# Task goal
Having read the listing below, repeat it exactly.

# Data extract
....

DFT results

Compound	Symmetry	System	Theory	Remark	E_surf [J/m²]
CaLaAgTe3	P21/m	(010) surface, 4.3 Å film	PBEsol	-	0.5
RbAgF₂	R-3m	(10-10) surface plane, thickness t = 5.9 Å	PET-OMat-S (machine-learned potential)	-	0.2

....

# Exercise solution
DFT results

Compound	Symmetry	System	Theory	Remark	E_surf [J/m²]
CaLaAgTe3	P21/m	(010) surface, 4.3 Å film	PBEsol	-	0.5
RbAgF₂	R-3m	(10-10) surface plane, thickness t = 5.9 Å	PET-OMat-S (machine-learned potential)	-	0.2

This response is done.